WHAT IS BEING ASKED:
Starting at the line below holding "O -11.234 -6.654 -8.952" and stopping at the line holding "O -8.269 -5.038 -5.054", print every line exactly, both ends included, and leave the rest out.

RECORD EXCERPTS:
┌────────

Relaxed point defects in Cd4B6O13 (I-43m)

Each is one defect in a periodic cell, named by the atoms that it adds and removes. Nearby atoms may have rearranged, and its site needn't be the most stable one. Unless it was free, the lattice is the bulk crystal's, which may come from another functional.

One O vacancy (B24Cd16O51, charge +2), loosely relaxed in r2SCAN:
91
Lattice="-7.8064 -7.8064 0 -7.8064 0 -7.8064 0 -7.8064 -7.8064" pbc="T T T"
Cd -14.35 -14.349 -14.465
Cd -9.045 -9.042 -14.388
Cd -10.451 -12.952 -12.931
Cd -12.953 -10.45 -12.932
O -8.931 -8.929 -12.19
O -11.719 -11.719 -11.712
B -7.826 -9.775 -11.712
B -9.777 -7.825 -11.713
B -5.615 -8.142 -11.611
B -8.143 -5.616 -11.609
O -6.688 -8.882 -11.198
O -8.886 -6.687 -11.196
O -4.993 -7.358 -10.659
O -7.36 -4.99 -10.658
O -8.276 -10.55 -10.563
O -10.555 -8.275 -10.566
Cd -12.936 -12.931 -10.457
Cd -10.479 -10.477 -10.471
B -7.799 -11.705 -9.762
B -11.708 -7.801 -9.762
B -3.846 -7.816 -9.733
B -7.817 -3.846 -9.732
Cd -9.032 -14.363 -9.067
Cd -14.365 -9.03 -9.067
O -6.649 -11.232 -8.956
Cd -6.586 -9.065 -8.951
O -4.383 -8.934 -8.954
O -11.234 -6.654 -8.952
O -3.435 -6.652 -8.976
Cd -9.066 -6.583 -8.951
O -6.649 -3.435 -8.978
O -8.933 -12.173 -8.942
O -12.174 -8.94 -8.948
O -8.932 -4.382 -8.949
O -10.514 -10.515 -8.271
O -5.091 -5.091 -8.302
B -9.752 -11.699 -7.823
B -5.837 -11.695 -7.814
B -11.699 -9.752 -7.825
B -3.899 -9.752 -7.798
O -7.81 -7.811 -7.758
B -3.917 -5.859 -7.831
B -11.695 -5.838 -7.812
B -9.754 -3.898 -7.795
B -5.86 -3.916 -7.832
O -2.792 -5.018 -7.385
O -5.017 -2.793 -7.385
O -5.054 -10.548 -7.326
O -10.548 -5.055 -7.326
O -6.658 -12.189 -6.665
O -3.419 -8.931 -6.67
O -12.19 -6.655 -6.66
O -4.359 -6.647 -6.663
O -6.649 -4.358 -6.664
O -8.935 -3.417 -6.665
O -8.965 -11.279 -6.624
Cd -9.072 -9.072 -6.568
O -11.278 -8.962 -6.63
Cd -6.56 -6.558 -6.546
B -7.793 -11.711 -5.871
B -11.709 -7.793 -5.872
B -3.897 -7.801 -5.856
B -7.803 -3.897 -5.856
Cd -2.763 -5.133 -5.243
Cd -5.135 -2.764 -5.242
O -5.035 -8.269 -5.051
O -0.417 -5.19 -5.105
O -8.269 -5.038 -5.054
O -5.184 -0.422 -5.104
O -7.347 -10.639 -4.998
O -10.634 -7.347 -5.001
O -2.746 -7.31 -5.031
O -7.311 -2.747 -5.029
O -8.945 -8.946 -4.393
O -6.657 -6.657 -4.37
B -7.815 -9.753 -3.898
B -9.752 -7.815 -3.899
B -5.851 -7.802 -3.907
B -7.803 -5.85 -3.909
O -3.898 -3.9 -3.917
O -6.655 -8.959 -3.45
O -8.959 -6.655 -3.449
O -5.045 -7.334 -2.758
O -7.335 -5.04 -2.762
Cd -5.148 -5.147 -2.666
O -0.493 -2.724 -2.73
O -2.726 -0.493 -2.733
Cd -2.683 -2.682 -2.647
O -5.035 -5.036 -0.471
O -2.769 -2.768 -0.466
O -7.797 -7.798 0

One Cd vacancy (B24Cd15O52, charge -2), relaxed in r2SCAN:
91
Lattice="-7.8064 -7.8064 0 -7.8064 0 -7.8064 0 -7.8064 -7.8064" pbc="T T T"
Cd -8.984 -8.982 -14.379
Cd -10.521 -12.975 -12.976
Cd -12.973 -10.521 -12.973
O -8.984 -8.984 -12.188
O -6.623 -6.625 -12.18
B -5.876 -7.759 -11.757
B -7.757 -5.877 -11.759
O -11.703 -11.707 -11.705
B -7.814 -9.755 -11.712
B -9.755 -7.813 -11.713
O -6.691 -8.927 -11.254
O -8.926 -6.692 -11.253
O -8.281 -10.555 -10.555
O -10.559 -8.28 -10.559
Cd -12.974 -12.974 -10.519
Cd -10.473 -10.473 -10.47
O -5.054 -7.34 -10.541
O -7.339 -5.052 -10.543
B -7.814 -11.713 -9.755
B -11.714 -7.815 -9.755
B -3.899 -7.798 -9.759
B -7.796 -3.899 -9.76
Cd -6.555 -9.062 -9.062
Cd -9.062 -6.555 -9.061
Cd -8.983 -14.382 -8.981
O -8.984 -12.19 -8.984
Cd -14.383 -8.98 -8.981
O -12.19 -8.986 -8.985
O -3.407 -6.657 -8.951
O -6.654 -3.406 -8.955
O -6.692 -11.255 -8.927
O -4.367 -8.94 -8.94
O -11.254 -6.695 -8.923
O -8.936 -4.367 -8.937
O -10.56 -10.559 -8.281
O -5.058 -5.057 -8.301
B -5.876 -11.758 -7.759
B -9.756 -11.714 -7.814
B -11.714 -9.755 -7.814
B -3.9 -9.76 -7.798
O -7.821 -7.822 -7.822
B -11.757 -5.877 -7.757
B -3.905 -5.857 -7.821
B -9.759 -3.9 -7.797
B -5.858 -3.905 -7.822
O -5.054 -10.542 -7.339
O -10.541 -5.054 -7.34
O -2.784 -5.031 -7.328
O -5.031 -2.784 -7.327
O -8.926 -11.254 -6.692
O -3.408 -8.953 -6.658
O -11.253 -8.925 -6.694
O -4.388 -6.679 -6.678
O -6.681 -4.388 -6.68
O -8.954 -3.407 -6.655
O -6.623 -12.18 -6.624
Cd -9.062 -9.061 -6.554
O -12.179 -6.622 -6.621
Cd -6.583 -6.581 -6.579
B -7.758 -11.76 -5.877
B -11.757 -7.758 -5.876
B -3.905 -7.822 -5.858
B -7.823 -3.906 -5.857
O -7.339 -10.544 -5.053
O -5.057 -8.303 -5.057
O -10.541 -7.34 -5.054
O -8.302 -5.061 -5.061
Cd -2.629 -5.141 -5.14
Cd -5.141 -2.63 -5.138
O -2.785 -7.328 -5.03
O -0.48 -5.009 -5.008
O -7.328 -2.788 -5.027
O -5.002 -0.482 -5.002
O -8.936 -8.937 -4.367
O -6.68 -6.681 -4.386
B -7.796 -9.76 -3.899
B -9.759 -7.797 -3.899
B -5.857 -7.823 -3.905
B -7.823 -5.859 -3.906
O -3.909 -3.912 -3.912
O -6.654 -8.955 -3.406
O -8.954 -6.656 -3.406
O -5.031 -7.327 -2.783
O -7.328 -5.028 -2.787
O -0.478 -2.766 -2.767
O -2.768 -0.479 -2.768
Cd -2.666 -2.667 -2.666
Cd -5.14 -5.139 -2.631
O -5.002 -5.004 -0.481
O -2.768 -2.769 -0.48
O -7.804 -7.804 -0.001

One Cd vacancy (B24Cd15O52, charge -1, atomic moments summing to 0.9 μB), loosely relaxed in r2SCAN:
91
Lattice="-7.8064 -7.8064 0 -7.8064 0 -7.8064 0 -7.8064 -7.8064" pbc="T T T"
Cd -8.995 -8.997 -14.357
Cd -10.509 -12.971 -12.97
Cd -12.957 -10.495 -12.957
O -8.974 -8.976 -12.181
O -6.67 -6.666 -12.193
B -5.867 -7.768 -11.753
B -7.775 -5.863 -11.751
O -11.702 -11.708 -11.706
B -7.813 -9.763 -11.711
B -9.758 -7.812 -11.71
O -6.693 -8.923 -11.248
O -8.924 -6.694 -11.243
O -8.278 -10.554 -10.553
O -10.556 -8.278 -10.556
O -5.057 -7.331 -10.552
O -7.331 -5.052 -10.556
Cd -12.96 -12.961 -10.497
Cd -10.474 -10.47 -10.47
B -7.814 -11.712 -9.763
B -11.71 -7.809 -9.757
B -3.901 -7.799 -9.761
B -7.796 -3.899 -9.762
Cd -6.555 -9.053 -9.054
Cd -8.996 -14.36 -8.996
O -8.977 -12.182 -8.977
Cd -14.352 -8.998 -8.997
O -12.18 -8.976 -8.976
O -3.412 -6.658 -8.953
Cd -9.057 -6.553 -9.045
O -6.652 -3.412 -8.957
O -6.696 -11.249 -8.92
O -4.374 -8.941 -8.94
O -11.247 -6.687 -8.928
O -8.935 -4.37 -8.94
O -10.556 -10.557 -8.277
O -5.054 -5.055 -8.293
B -5.863 -11.754 -7.77
B -9.76 -11.711 -7.813
B -11.71 -9.758 -7.809
B -3.901 -9.762 -7.797
O -7.813 -7.817 -7.817
B -11.751 -5.871 -7.764
B -3.904 -5.858 -7.818
B -9.76 -3.9 -7.799
B -5.857 -3.905 -7.818
O -5.058 -10.553 -7.329
O -10.546 -5.055 -7.337
O -2.774 -5.033 -7.331
O -5.032 -2.777 -7.331
O -6.673 -12.197 -6.67
O -8.921 -11.245 -6.696
O -3.412 -8.955 -6.656
O -11.249 -8.928 -6.686
O -4.378 -6.672 -6.672
O -6.676 -4.38 -6.676
O -8.954 -3.409 -6.656
Cd -9.059 -9.046 -6.554
O -12.185 -6.642 -6.642
Cd -6.573 -6.572 -6.571
B -7.775 -11.753 -5.861
B -11.751 -7.763 -5.872
B -3.903 -7.818 -5.857
B -7.819 -3.907 -5.857
O -7.329 -10.558 -5.053
O -5.054 -8.292 -5.055
O -10.546 -7.339 -5.055
O -8.296 -5.058 -5.057
Cd -2.649 -5.144 -5.143
Cd -5.139 -2.636 -5.144
O -2.774 -7.332 -5.032
O -0.492 -5.009 -5.008
O -7.329 -2.781 -5.028
O -5.008 -0.48 -5.008
O -8.934 -8.94 -4.371
O -6.676 -6.676 -4.378
B -7.795 -9.763 -3.899
B -9.759 -7.8 -3.9
B -5.857 -7.819 -3.904
B -7.82 -5.858 -3.905
O -3.907 -3.907 -3.908
O -6.651 -8.959 -3.412
O -8.954 -6.657 -3.409
O -5.032 -7.331 -2.776
O -7.329 -5.029 -2.779
O -0.473 -2.766 -2.766
O -2.769 -0.477 -2.768
Cd -2.659 -2.662 -2.66
Cd -5.139 -5.146 -2.639
O -5.006 -5.007 -0.483
O -2.77 -2.769 -0.476
O -0.045 -0.056 -0.057

One B vacancy (B23Cd16O52, charge -3), loosely relaxed in r2SCAN:
91
Lattice="-7.8064 -7.8064 0 -7.8064 0 -7.8064 0 -7.8064 -7.8064" pbc="T T T"
Cd -14.263 -14.146 -14.587
Cd -8.92 -9.053 -14.437
Cd -13.061 -10.682 -13.176
Cd -10.511 -12.987 -13.003
O -8.935 -8.883 -12.281
O -6.736 -6.666 -12.221
O -11.754 -11.748 -11.777
B -7.866 -9.738 -11.742
B -9.76 -7.806 -11.711
B -5.932 -7.806 -11.71
B -7.868 -5.875 -11.679
O -6.734 -8.949 -11.199
O -8.939 -6.726 -11.141
O -8.473 -10.627 -10.765
O -10.582 -8.376 -10.633
O -5.069 -7.299 -10.599
Cd -12.987 -12.946 -10.523
Cd -10.604 -10.536 -10.466
O -7.344 -5.039 -10.525
B -7.854 -11.669 -9.914
B -11.652 -7.839 -9.779
B -3.902 -7.747 -9.797
B -7.818 -3.874 -9.73
O -6.709 -11.251 -9.296
Cd -9.01 -14.321 -9.085
O -8.986 -12.157 -8.988
Cd -14.335 -8.994 -9.046
O -4.289 -8.853 -8.997
Cd -8.916 -6.562 -8.982
O -3.419 -6.582 -9.008
O -12.175 -8.996 -8.947
O -11.047 -6.864 -8.886
O -8.949 -4.371 -8.942
O -6.667 -3.395 -8.927
Cd -6.456 -9.268 -8.83
O -10.57 -10.573 -8.274
O -5.041 -5.019 -8.316
B -9.739 -11.71 -7.807
B -11.701 -9.786 -7.778
B -3.86 -9.604 -7.768
O -7.757 -7.872 -7.767
B -11.667 -6.01 -7.847
B -3.894 -5.826 -7.835
B -9.781 -3.904 -7.807
B -5.855 -3.902 -7.808
O -10.536 -5.083 -7.362
O -5.004 -10.22 -7.345
O -2.761 -5.041 -7.34
O -5.044 -2.783 -7.298
O -3.241 -8.748 -6.729
O -4.369 -6.615 -6.667
O -6.669 -4.41 -6.691
O -8.951 -3.437 -6.669
O -8.983 -11.262 -6.629
O -11.225 -9.031 -6.605
O -12.097 -6.76 -6.618
Cd -6.531 -6.619 -6.569
Cd -9.007 -9.095 -6.531
O -6.706 -12.17 -6.317
B -7.818 -3.933 -5.884
B -11.708 -7.865 -5.817
B -3.846 -7.773 -5.836
B -7.853 -11.751 -5.702
O -8.293 -5.11 -5.134
Cd -2.798 -5.078 -5.148
O -7.343 -2.768 -5.09
Cd -5.182 -2.665 -5.091
O -4.976 -8.317 -5.045
O -10.558 -7.374 -5.036
O -2.774 -7.236 -4.985
O -5.067 -0.506 -5.012
O -7.422 -10.526 -4.946
O -0.666 -4.986 -4.852
O -6.646 -6.699 -4.41
O -8.957 -8.937 -4.337
B -7.81 -5.893 -3.966
B -9.758 -7.805 -3.905
B -5.78 -7.807 -3.904
B -7.81 -9.72 -3.844
O -3.948 -3.863 -3.839
O -8.959 -6.674 -3.471
O -6.643 -8.917 -3.399
O -7.42 -5.086 -2.865
O -4.977 -7.296 -2.763
O -2.753 -0.431 -2.775
O -0.486 -2.698 -2.676
Cd -2.704 -2.624 -2.612
Cd -5.254 -4.928 -2.441
O -5.005 -5.394 -0.463
O -2.728 -2.724 -0.447
O -7.758 -7.737 -0.041

One B vacancy (B23Cd16O52, charge -2, atomic moments summing to 0.9 μB), loosely relaxed in r2SCAN:
91
Lattice="-7.8064 -7.8064 0 -7.8064 0 -7.8064 0 -7.8064 -7.8064" pbc="T T T"
Cd -14.236 -14.147 -14.563
Cd -8.903 -9.039 -14.408
Cd -13.059 -10.626 -13.174
Cd -10.507 -12.985 -12.994
O -6.697 -6.67 -12.253
O -8.922 -8.91 -12.237
O -11.777 -11.735 -11.803
B -7.837 -9.743 -11.696
B -9.746 -7.806 -11.712
B -5.883 -7.807 -11.71
B -7.838 -5.869 -11.725
O -6.694 -8.946 -11.167
O -8.928 -6.697 -11.184
O -8.411 -10.578 -10.634
O -10.561 -8.35 -10.615
O -5.037 -7.286 -10.612
O -7.334 -5.023 -10.588
Cd -12.969 -12.924 -10.488
Cd -10.594 -10.51 -10.517
B -7.944 -11.713 -9.804
B -11.65 -7.832 -9.767
B -3.883 -7.748 -9.801
B -7.812 -3.879 -9.758
Cd -14.366 -8.998 -9.059
Cd -9.034 -14.39 -9.045
O -9.087 -12.205 -8.99
O -6.869 -11.331 -8.977
O -12.194 -8.974 -8.955
O -4.271 -8.876 -9.022
Cd -8.903 -6.572 -9.012
O -3.429 -6.589 -8.987
O -8.931 -4.377 -8.955
Cd -6.43 -9.272 -8.857
O -11.043 -6.852 -8.877
O -6.667 -3.408 -8.948
O -10.63 -10.588 -8.312
O -5.073 -5.038 -8.297
B -9.836 -11.71 -7.808
B -11.732 -9.774 -7.802
B -3.835 -9.623 -7.781
O -7.733 -7.872 -7.797
B -11.642 -5.99 -7.835
B -3.924 -5.838 -7.813
B -9.755 -3.903 -7.807
B -5.876 -3.902 -7.808
O -4.991 -10.243 -7.372
O -10.505 -5.084 -7.361
O -2.819 -5.03 -7.303
O -5.077 -2.764 -7.317
O -3.236 -8.76 -6.739
O -4.389 -6.639 -6.661
O -6.672 -4.397 -6.671
O -8.936 -3.429 -6.656
O -6.87 -12.087 -6.639
O -9.087 -11.214 -6.627
O -11.234 -9.024 -6.628
Cd -9.033 -9.029 -6.567
O -12.076 -6.738 -6.594
Cd -6.561 -6.612 -6.554
B -7.814 -3.926 -5.856
B -7.944 -11.704 -5.812
B -11.687 -7.864 -5.814
B -3.843 -7.781 -5.849
O -8.289 -5.1 -5.1
Cd -2.786 -5.104 -5.099
Cd -5.162 -2.687 -5.124
O -7.41 -10.578 -4.988
O -4.97 -8.316 -5.046
O -10.52 -7.379 -5.041
O -2.751 -7.262 -5.006
O -0.603 -5.033 -4.982
O -7.334 -2.784 -5.027
O -5.032 -0.52 -5
O -8.918 -8.935 -4.365
O -6.623 -6.67 -4.379
B -7.796 -9.74 -3.875
B -9.719 -7.805 -3.904
B -5.771 -7.807 -3.904
B -7.797 -5.872 -3.933
O -3.97 -3.88 -3.81
O -6.621 -8.945 -3.429
O -8.92 -6.675 -3.441
O -4.974 -7.295 -2.76
O -7.408 -5.032 -2.822
O -2.716 -0.425 -2.77
O -0.483 -2.708 -2.71
Cd -2.7 -2.625 -2.622
Cd -5.254 -4.986 -2.436
O -4.99 -5.369 -0.438
O -2.701 -2.725 -0.449
O -7.735 -7.74 -0.009

One interstitial O atom (B24Cd16O53, charge -2), loosely relaxed in r2SCAN:
93
Lattice="-7.8064 -7.8064 0 -7.8064 0 -7.8064 0 -7.8064 -7.8064" pbc="T T T"
O -7.913 -7.87 -15.508
Cd -14.439 -14.397 -14.326
Cd -9.245 -9.205 -14.179
Cd -10.548 -12.728 -12.873
Cd -12.77 -10.512 -12.874
O -10.543 -10.511 -12.872
O -8.74 -8.698 -12.087
O -6.746 -6.706 -12.122
B -7.799 -9.71 -11.665
B -9.752 -7.76 -11.665
B -5.849 -7.829 -11.71
B -7.869 -5.81 -11.709
O -11.986 -11.947 -11.429
O -6.537 -9.041 -11.238
O -9.085 -6.496 -11.24
Cd -10.546 -10.507 -10.654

└────────

FINAL ANSWER:
O -11.234 -6.654 -8.952
O -3.435 -6.652 -8.976
Cd -9.066 -6.583 -8.951
O -6.649 -3.435 -8.978
O -8.933 -12.173 -8.942
O -12.174 -8.94 -8.948
O -8.932 -4.382 -8.949
O -10.514 -10.515 -8.271
O -5.091 -5.091 -8.302
B -9.752 -11.699 -7.823
B -5.837 -11.695 -7.814
B -11.699 -9.752 -7.825
B -3.899 -9.752 -7.798
O -7.81 -7.811 -7.758
B -3.917 -5.859 -7.831
B -11.695 -5.838 -7.812
B -9.754 -3.898 -7.795
B -5.86 -3.916 -7.832
O -2.792 -5.018 -7.385
O -5.017 -2.793 -7.385
O -5.054 -10.548 -7.326
O -10.548 -5.055 -7.326
O -6.658 -12.189 -6.665
O -3.419 -8.931 -6.67
O -12.19 -6.655 -6.66
O -4.359 -6.647 -6.663
O -6.649 -4.358 -6.664
O -8.935 -3.417 -6.665
O -8.965 -11.279 -6.624
Cd -9.072 -9.072 -6.568
O -11.278 -8.962 -6.63
Cd -6.56 -6.558 -6.546
B -7.793 -11.711 -5.871
B -11.709 -7.793 -5.872
B -3.897 -7.801 -5.856
B -7.803 -3.897 -5.856
Cd -2.763 -5.133 -5.243
Cd -5.135 -2.764 -5.242
O -5.035 -8.269 -5.051
O -0.417 -5.19 -5.105
O -8.269 -5.038 -5.054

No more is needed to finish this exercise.